_Work request_
Look over the material below and count the lines that include "with". Give only the total.

_Given data_
=== Section Start ===

Ga4NP2As [Pmm2, no. 25], neutral P antisite on the N site, 32-atom simulation cell, with respect to the elemental phases; mBEEF (remark: doubtful: it includes the strain energy of another functional's geometry); formation energy -1.09 eV
SrMg2Rh [R3m, no. 160], neutral Mg antisite on the Rh site, 32-atom simulation cell, with respect to the elemental phases; PET-OMAD-S (machine-learned potential); formation energy 1.44 eV
Y2CSe [P6_3/mmc, no. 194], neutral Y vacancy defect, 32-atom simulation cell, with respect to the elemental phases; PET-OMat-S (machine-learned potential); formation energy 6.35 eV
Nb7Au [P4/mmm], neutral Au vacancy, 32-atom cell, Au-rich; DFT (r2SCAN); formation energy 3.07 eV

=== Section End ===

_Output for this task_
3